■ DESCRIPTION OF THE TASK ■
Restate word for word the lines of the material below, from the line with "P-1, no. 2." to the line with "a-Zr-Al-O-N (cation ratio", both lines included, and no others.
━━ STORED DATA
A fitted model's guesses for known or invented materials (not calculations):

Q: What does ML-r2SCAN+D3 give for amorphous Sb8Si5Te81Se6 (remark: a learned potential made the glass)?
A: The formation energy is 0.1 eV/atom.

Q: What does ML-r2SCAN+rVV10 with HSE06 band edges give for orthorhombic Ca<sub>2</sub>Ge (100) on tetragonal HfSiO<sub>4</sub> (110)?
A: The valence offset (film less substrate) is 6.0 eV.

Task: estimate the ML-DFT (r2SCAN) result for amorphous La<sub>0.81</sub>Sc<sub>0.19</sub>O<sub>1.5</sub> (remark: a learned potential made the glass).
Answer: static dielectric constant 26

Task: estimate the ML-DFT (r2SCAN) result for ZrPd3Si2 in P4/mmm.
Answer: estimated band gap 0.0 eV

Q: What does ML-r2SCAN+rVV10 give for MgZn<sub>2</sub>TePN<sub>5</sub> in P2<sub>1</sub>, no. 4?
A: The formation energy is -0.5 eV per atom.

Task: estimate the ML-DFT (r2SCAN) result for Ni<sub>2</sub>P in contact with c-BN (001).
Answer: interface energy 4.0 J/m²

Task: estimate the ML-DFT (r2SCAN) result for amorphous Al60H40 at 2.067 g/cm³ (remark: a learned potential made the glass).
Answer: static dielectric constant 13

Task: estimate the ML-DFT (r2SCAN) result for Li<sub>16</sub>Y<sub>2</sub>Zn<sub>4</sub>InN<sub>11</sub> in P-1, no. 2.
Answer: bulk modulus 98 GPa

Task: estimate the ML-r2SCAN+D4 result for an ordered Mg<sub>0.25</sub>Zn<sub>0.75</sub>O(10-10) slab in P6<sub>3</sub>mc, no. 186.
Answer: ionization potential 5.9 eV

Task: estimate the ML-hybrid DFT (HSE06) result for Ba2Ca(BO3)2 in R-3m.
Answer: electronic permittivity 3.1

Q: What does ML-r2SCAN with HSE06 band edges give for an O<sub>Sb</sub> center in RbKAgSb in P2<sub>1</sub>/m, no. 11 (in the growth that favours it most) (remark: further charges may be stable)?
A: The formation energy with Fermi level in mid gap is 2.2 eV.

Task: estimate the ML-DFT (r2SCAN) result for BaCe<sub>2</sub>MgO<sub>5</sub> in Cmcm, no. 63.
Answer: bulk modulus 112 GPa

Q: What does ML-DFT (r2SCAN) give for NaTa<sub>3</sub>O<sub>8</sub> in P1, no. 1 (remark: without LO-TO splitting)?
A: The highest zone-center phonon frequency is 952 cm⁻¹.

Q: What does ML-DFT (r2SCAN) give for a V<sub>C</sub>[0] center in SiC<sub>3</sub> in P4<sub>2</sub>/nmc, no. 137 (C-rich)?
A: The formation energy is 1.5 eV.

Task: estimate the ML model of a learned potential result for amorphous S52La48 oxynitride with 27% N.
Answer: density 4.9 g/cm³

Q: What does ML-DFT (r2SCAN) give for Sr<sub>3</sub>Mg<sub>3</sub>Ni<sub>2</sub>Ag in Immm, no. 71?
A: The plasma frequency is 3.5 eV.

Crystal  Theory  Remark  Predicted Tauc band gap [eV]
amorphous As22S59Te19  ML-r²SCAN with HSE06's shift  a learned potential made the glass; this method failed a lab check  1.31
a-Zr-Al-O-N (cation ratio Zr:Al = 94:6, N/(N+O) = 0.25)  ML-r²SCAN with HSE06's shift  a learned potential made the glass; this method failed a lab check  3.51
a-Al-Hf-O-N (cation ratio Al:Hf = 84:16, N/(N+O) = 0.49)  ML-r²SCAN with HSE06's shift  a learned potential made the glass; this method failed a lab check  4.11
amorphous Ge41Mn35Al24 oxynitride with 50% N  ML-r²SCAN with HSE06's shift  a learned potential made the glass; this method failed a lab check  3.35
a-W-Bi-O-N (cation ratio W:Bi = 54:46, N/(N+O) = 0.38)  ML-r²SCAN with HSE06's shift  a learned potential made the glass; this method failed a lab check  2.92
a-ZrAlGeOx (Zr:Al:Ge = 54:40:6)  ML-r²SCAN with HSE06's shift  a learned potential made the glass; this method failed a lab check  5.32
amorphous Ge14Si9Se77  ML-r²SCAN with HSE06's shift  a learned potential made the glass; this method failed a lab check  1.74
amorphous Hf61Mg39 oxide  ML-r²SCAN with HSE06's shift  a learned potential made the glass; this method failed a lab check  5.59
a-AlYSrOx (Al:Y:Sr = 68:20:12)  ML-r²SCAN with HSE06's shift  a learned potential made the glass; this method failed a lab check  5.63
a-Hf-Y-O-N (cation ratio Hf:Y = 64:36, N/(N+O) = 0.47)  ML-r²SCAN with HSE06's shift  a learned potential made the glass; this method failed a lab check  3.29
a-Sn–Ga–Se (55 at.% Sn, 14 at.% Ga and 31 at.% Se)  ML-r²SCAN with HSE06's shift  a learned potential made the glass; this method failed a lab check  0.27
a-Ge–Sb–Te (32 at.% Ge, 24 at.% Sb and 44 at.% Te)  ML-r²SCAN with HSE06's shift  a learned potential made the glass; this method failed a lab check  0.38
amorphous Si52Sn31Hf17 oxynitride with 50% N  ML-r²SCAN with HSE06's shift  a learned potential made the glass; this method failed a lab check  3.32
amorphous Al50La23O21Si6 oxynitride with 31% N  ML-r²SCAN with HSE06's shift  a learned potential made the glass; this method failed a lab check  4.54
a-K-Lu-Zr-O-N (cation ratio K:Lu:Zr = 82:14:4, N/(N+O) = 0.5)  ML-r²SCAN with HSE06's shift  a learned potential made the glass; this method failed a lab check  2.27
amorphous As81In11Zr5Ba3 oxide  ML-r²SCAN with HSE06's shift  a learned potential made the glass; this method failed a lab check  4.30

1. HfMgPd2 [Fm-3m]: ML-r2SCAN meta-GGA estimated band gap 0.0 eV
2. Ca2BeSbN [P21/m]: ML-r2SCAN+rVV10 estimated band gap 0.8 eV
3. Ti5AuMn4 [P-6m2]: ML-r2SCAN meta-GGA plasma frequency 3.0 eV
4. Be(0001) on Sr-terminated SrZrO3(101): ML-r2SCAN+rVV10 with HSE06 band edges electron barrier 1.8 eV
5. C8H12O4 [P-1]: ML-r2SCAN+rVV10 mean electron mass 3 m_e
6. MnIrZn2 [Fm-3m], (331) surface: ML-r2SCAN meta-GGA work function 4.4 eV
7. CaCrF5 [P213]: ML-r2SCAN+U and HSE06 static permittivity 5.5
8. Y4BiPTe2 [P2/m]: ML-r2SCAN+rVV10 plasma frequency 3.4 eV
9. Tm3In3Sn4 [I-43d]: ML-r2SCAN, quasi-harmonic to first order mean linear thermal expansion at 300 K by r2SCAN 17 10⁻⁶/K
10. InxGa1−xAs (x = 0.125)/ZnS1−xTex (x = 0.5625) heterojunction, pseudomorphic on Ge(110): ML-HSE06+SOC (remark: this method failed a lab check) hole barrier from the first layer into the second 0.4 eV
11. Zr3TaNb3NiBAs3 [Aea2], one boron and one tantalum atom with their lattice sites swapped, charge: 0: ML-r2SCAN meta-GGA energy to exchange two nearby atoms 4.6 eV
12. LaBO3 [Pna21]: ML-HSE06 hybrid DFT electronic permittivity 3.4
13. Ti3Co2Pt [P4/mmm]: ML-r2SCAN meta-GGA estimated band gap 0.0 eV
14. BiAlGe6O16 [Pmmn]: ML-r2SCAN meta-GGA hole mass 1.6 m_e
15. NaLi2ErO3 [P21/c]: ML-r2SCAN meta-GGA hole mass 2.9 m_e
16. AgZn2GaS4 [Pmn21]: ML-r2SCAN+rVV10 shear modulus 27 GPa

# Surrogate-model predictions for real and hypothetical materials

crystal; symmetry; functional; reflectance below the gap
BeClO; Pmmn; ML-HSE; 0.059
InScAsP; R3m; ML-r2SCAN and r2SCAN+rVV10; 0.30
Al2In6S9Se3; P-3m1; ML-HSE; 0.18
BiCa4PTe; Cmcm; ML-HSE; 0.22
O7Sc2Sn2; Fd-3m; ML-r2SCAN and HSE06; 0.11
CuFeO6Pt2; Cmmm; ML-r2SCAN+U and HSE06; 0.21
CuO4W; I4_1/a; ML-r²SCAN; 0.18
Cs2NiPb2; Cmcm; ML-r2SCAN and r2SCAN+rVV10; 0.28
F6Fr2LiTl; Fm-3m; ML-r²SCAN; 0.055
HfIn6Se9Te4Tl4; P2_1; ML-r2SCAN and r2SCAN+rVV10; 0.24
CaS7Y4; Cm; ML-r2SCAN and r2SCAN+rVV10; 0.18
Co4B6O13; I-43m; ML-r2SCAN and PBEsol+U; 0.10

Estimates from a network trained on simulations for real and hypothetical materials:

formula; space group; functional; stiffness coefficient c33 [GPa]
Y2C5; P21/c; ML-r²SCAN; 215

compound & space group & method & resistivity × MFP along the best axis [×10⁻¹⁶ Ω m²] \\
\hline
Rh2Rb3Te & P-3m1 & ML-r2SCAN+rVV10 & 25.5 \\
CaScGa$_{2}$Sn$_{4}$ & Pnma, #62 & ML-r2SCAN & 15.1 \\
BaPd3Sb & Imma & ML-r2SCAN & 24.6 \\
Sc$_{4}$Cu$_{2}$N & I4/mmm, #139 & ML-r2SCAN & 15.6 \\
BaIrCuAl5 & Imm2 & ML-r2SCAN & 13.5 \\
BYZn$_{3}$ & Cmcm, #63 & ML-r2SCAN & 10.5 \\
LiSr$_{3}$Os$_{2}$O$_{9}$ & P6$_{3}$/mmc, #194 & ML-r2SCAN & 75 \\
ZrFe2B2 & I4/mmm & ML-r2SCAN & 11.9 \\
Machine-learning estimates

[ML-RPBE] C8H22N2O7(011) surface (space group #4): adsorption energy of H by RPBE = 0.8 eV
[ML-r²SCAN+rVV10] Ca4S3Se (space group #65): bulk modulus = 61 GPa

Formula, Space group, Method, Estimated bandgap energy [eV]
In2IrBe, F-43m, ML-r²SCAN, 0.00
Tl3GdBr6, "P63/m, hexagonal", ML-r²SCAN, 3.02
SrMnAs2O7, "P21/c, monoclinic", ML-r2SCAN+U, 2.67
H13C17SBr2NO, "P-1, triclinic", ML-r2SCAN+rVV10, 2.56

1. Ag6Au7CaSn2 in No. 139: ML-r2SCAN estimated E_gap 0.00 eV
2. Ga3La3Pt8 in No. 2: ML-r2SCAN+rVV10 estimated E_gap 0.00 eV
3. InNb3Te3 in P21/m: ML-r2SCAN+rVV10 estimated E_gap 0.00 eV
4. Cd6Cl21CsI2Rb4 in No. 2: ML-r2SCAN+rVV10 estimated E_gap 1.64 eV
# Output of a DFT surrogate for real and hypothetical materials

With ML-r²SCAN, we obtain for the (130) facet of Be<sub>4</sub>NbVN<sub>6</sub> (C2) an ionization energy of 5.10 eV.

Machine-learning estimates:

ML-r2SCAN with HSE06 band edges run on Nb3Sb2Te5 (I-43m, no. 217), fluorine substitutional on tellurium, in the growth limit that most favours this defect (remark: further charges may be stable) finished: E_f(q = -1, EF = E_VBM) = 3.5 eV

Approximate values from a learned model

| compound | space group | theory | energy separation ΔE to the next valence band [eV] |
|---|---|---|---|
| C₁₇H₁₅BrO₃ | P1̄, triclinic | ML-r2SCAN+rVV10 | 0.021 |
| Ag1 Cs2 I3 | Immm, orthorhombic | ML-r2SCAN+rVV10 | 0.039 |
| Nb1 O6 Y2 Zn1 | P1̄, triclinic | ML-r2SCAN meta-GGA | 1.776 |
| C8H20N10Mg | P21/c | ML-r2SCAN+rVV10 | 0.001 |
| Cu1 O20 Sc7 Sn2 Ti2 | P4̄, tetragonal | ML-r2SCAN meta-GGA | 0.021 |
| Ga3 Ir1 O6 | R3̄, rhombohedral | ML-r2SCAN meta-GGA | 0.007 |
| K2 Nb1 O6 Tl3 | C2/m, monoclinic | ML-r2SCAN meta-GGA | 0.611 |
| K3Th2AgF12 | P321 | ML-r2SCAN meta-GGA | 0.000 |
| Na2Ag2ZrSe4 | C2/m | ML-r2SCAN meta-GGA | 0.413 |
| Ag1 La1 Sr2 Te4 | P2/m, monoclinic | ML-r2SCAN+rVV10 | 0.121 |
| Au3 Sb4 Tm3 | I4̄3d, cubic | ML-r2SCAN meta-GGA | 0.000 |
| La2 S2 Te1 | P3̄m1, trigonal | ML-r2SCAN+rVV10 | 0.127 |
| Ba1 Ge2 N5 P1 | P2₁2₁2₁, orthorhombic | ML-r2SCAN+rVV10 | 0.009 |
| Ba2YSbO6 | R3 | ML-r2SCAN meta-GGA | 0.006 |
| F6 Mg1 Sn1 Zn1 | P3̄1c, trigonal | ML-r2SCAN meta-GGA | 0.854 |
| Ga4 O4 Se6 Sn2 W1 | Pmn2₁, orthorhombic | ML-r2SCAN+rVV10 | 0.008 |
| B1 C4 Cs1 N4 | F23, cubic | ML-r2SCAN meta-GGA | 0.000 |
| Cu3 Ge1 H14 K4 Sr3 | C2, monoclinic | ML-r2SCAN meta-GGA | 0.737 |
| Ag6 Cl5 F1 | P3m1, trigonal | ML-r2SCAN+rVV10 | 0.007 |
| Cl6 Li1 Rb2 Tl1 | Fm3̄m, cubic | ML-r2SCAN+rVV10 | 0.000 |
| F5 Ge4 N3 O5 | Cmc2₁, orthorhombic | ML-r2SCAN+rVV10 | 0.001 |
| F5 Sr1 Tl1 | C2/c, monoclinic | ML-r2SCAN meta-GGA | 0.010 |
| La2 Te4 Zn1 | Pnma, orthorhombic | ML-r2SCAN+rVV10 | 0.002 |
| Al3 F12 Rb2 Tl1 | Cmc2₁, orthorhombic | ML-r2SCAN meta-GGA | 0.378 |
| Ca2 Ga1 O5 Y1 | P2₁/c, monoclinic | ML-r2SCAN meta-GGA | 0.000 |
| Ac1 F8 Hg2 Rb1 | I4̄m2, tetragonal | ML-r2SCAN meta-GGA | 0.005 |
| Ba4 Nb2 O9 | P2₁/c, monoclinic | ML-r2SCAN meta-GGA | 0.000 |
| Cd3 Se7 Zn3 | I4cm, tetragonal | ML-r2SCAN+rVV10 | 0.001 |
| C₈H₁₃SrO₃ | P1̄, triclinic | ML-r2SCAN+rVV10 | 0.042 |
| Na8Mg3Ge5Bi2Te18 | P4 | ML-r2SCAN+rVV10 | 0.039 |
| C₂₂H₃₀CdCl₂N₁₀O₆Te₂ | P1̄, triclinic | ML-r2SCAN+rVV10 | 0.056 |
| H6 Na2 Ni1 | Fm3̄m, cubic | ML-r2SCAN meta-GGA | 0.012 |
formula & space group & case & functional & remark & result \\
\hline
glassy tellurium aluminum hafnium oxide (Te$_{0.43}$Al$_{0.32}$Hf$_{0.25}$O$_{1.84}$) & - & - & ML-r²SCAN with HSE06's shift & a learned potential made the glass; this method failed a lab check & predicted Tauc band gap 3.98 eV \\
CrC$_3$ & No. 194 & (10$\bar{1}$0) surface & ML-r²SCAN & - & surface energy 1.45 J/m2 \\
Mg3NiGa3Ge2 & P-62m & (20-21) surface & an ML model of the study of adsorption in HSE06+D4 (starting from r²SCAN's structures) & - & H* adsorption energy ΔE$_{ads}$ (hybrid DFT, HSE06+D4) -0.39 eV \\
TaMnB2 & Pnma & (100) surface & ML-r²SCAN & - & electron work function 4.12 eV \\
RhCoSr$_2$Si$_2$ & No. 115 & - & ML-r²SCAN+rVV10 & - & bulk elastic modulus 39.0 GPa \\
FeLiK$_2$F$_6$ & No. 225 & - & ML-HSE & - & predicted band gap E$_g$ 5.12 eV \\
Ge$_{0.875}$Si$_{0.125}$/ZnS$_{0.625}$Se$_{0.1875}$Te$_{0.1875}$ heterostructure on a (001) Si substrate & - & - & ML-HSE06 with spin–orbit coupling & this method failed a lab check & conduction band offset E$_c$(ZnS$_{0.625}$Se$_{0.1875}$Te$_{0.1875}$) − E$_c$(Si$_{0.125}$Ge$_{0.875}$) 0.05 eV \\
Re$_2$NiBa$_4$O$_{12}$ & No. 166 & - & ML-r²SCAN+U & - & electron band mass 2.65 m0 \\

- LiAg2VSe4 [I-4]: ML-r2SCAN+rVV10 hole effective mass in the ab plane 1.03 m_0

Neural-network predictions for possibly hypothetical materials (not first-principles results):

ML-r2SCAN gives Zr3TaNb23Ru5Au6 in Amm2 an energy of formation of -0.2 eV per atom.
ML-r2SCAN predicts that the (001) facet of Mg4Pd3Ga in P4/mmm has a surface energy of 1.1 J/m².
ML-r2SCAN gives a-(Al2O3)0.304(SiO2)0.519(La2O3)0.178 (remark: a learned potential made the glass) a formation energy of -3.2 eV/atom.
ML-r2SCAN+D4 predicts that the (01-1) facet of P4O7S in P-1 has an ionization potential of 7.0 eV.
ML-r2SCAN gives the crystalline Hf3MoN4–a-SiO2 interface (remark: a learned potential made the glass) a unrelaxed work of separation of 0.6 J/m².
ML-r2SCAN gives Ta41Zr32Ni22Al5 metallic glass (remark: a learned potential made the glass) a density of 10.9 g/cm³.
ML-r2SCAN+rVV10 with HSE06 band edges gives cubic thallium chloride (100) on top of hexagonal molybdenum diselenide (0001) a valence offset (film less substrate) of 0.1 eV.
ML-HSE06+SOC predicts that the Al0.125Ga0.875As0.625Sb0.375/indium phosphide interface grown on In0.6875Al0.3125As(001) (remark: this method failed a lab check) has a hole barrier from the first layer into the second of 0.7 eV.
ML-r2SCAN predicts that K3Sr2RhO6 in P21 has a shear modulus of 31 GPa.
ML-r2SCAN predicts that a-Al0.53Si0.47O1.305N0.287 (remark: a learned potential made the glass) has a static dielectric constant of 7.0.
ML-r2SCAN+rVV10 gives C2H12Cl4HgN6 in C2/c a mean electron mass of 1.0 electron masses.
ML-r2SCAN gives Zr2RhGe in P21/m an energy of formation of -0.9 eV per atom.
━━━━
■ EXERCISE RESPONSE ■
Task: estimate the ML-DFT (r2SCAN) result for Li<sub>16</sub>Y<sub>2</sub>Zn<sub>4</sub>InN<sub>11</sub> in P-1, no. 2.
Answer: bulk modulus 98 GPa

Task: estimate the ML-r2SCAN+D4 result for an ordered Mg<sub>0.25</sub>Zn<sub>0.75</sub>O(10-10) slab in P6<sub>3</sub>mc, no. 186.
Answer: ionization potential 5.9 eV

Task: estimate the ML-hybrid DFT (HSE06) result for Ba2Ca(BO3)2 in R-3m.
Answer: electronic permittivity 3.1

Q: What does ML-r2SCAN with HSE06 band edges give for an O<sub>Sb</sub> center in RbKAgSb in P2<sub>1</sub>/m, no. 11 (in the growth that favours it most) (remark: further charges may be stable)?
A: The formation energy with Fermi level in mid gap is 2.2 eV.

Task: estimate the ML-DFT (r2SCAN) result for BaCe<sub>2</sub>MgO<sub>5</sub> in Cmcm, no. 63.
Answer: bulk modulus 112 GPa

Q: What does ML-DFT (r2SCAN) give for NaTa<sub>3</sub>O<sub>8</sub> in P1, no. 1 (remark: without LO-TO splitting)?
A: The highest zone-center phonon frequency is 952 cm⁻¹.

Q: What does ML-DFT (r2SCAN) give for a V<sub>C</sub>[0] center in SiC<sub>3</sub> in P4<sub>2</sub>/nmc, no. 137 (C-rich)?
A: The formation energy is 1.5 eV.

Task: estimate the ML model of a learned potential result for amorphous S52La48 oxynitride with 27% N.
Answer: density 4.9 g/cm³

Q: What does ML-DFT (r2SCAN) give for Sr<sub>3</sub>Mg<sub>3</sub>Ni<sub>2</sub>Ag in Immm, no. 71?
A: The plasma frequency is 3.5 eV.

Crystal  Theory  Remark  Predicted Tauc band gap [eV]
amorphous As22S59Te19  ML-r²SCAN with HSE06's shift  a learned potential made the glass; this method failed a lab check  1.31
a-Zr-Al-O-N (cation ratio Zr:Al = 94:6, N/(N+O) = 0.25)  ML-r²SCAN with HSE06's shift  a learned potential made the glass; this method failed a lab check  3.51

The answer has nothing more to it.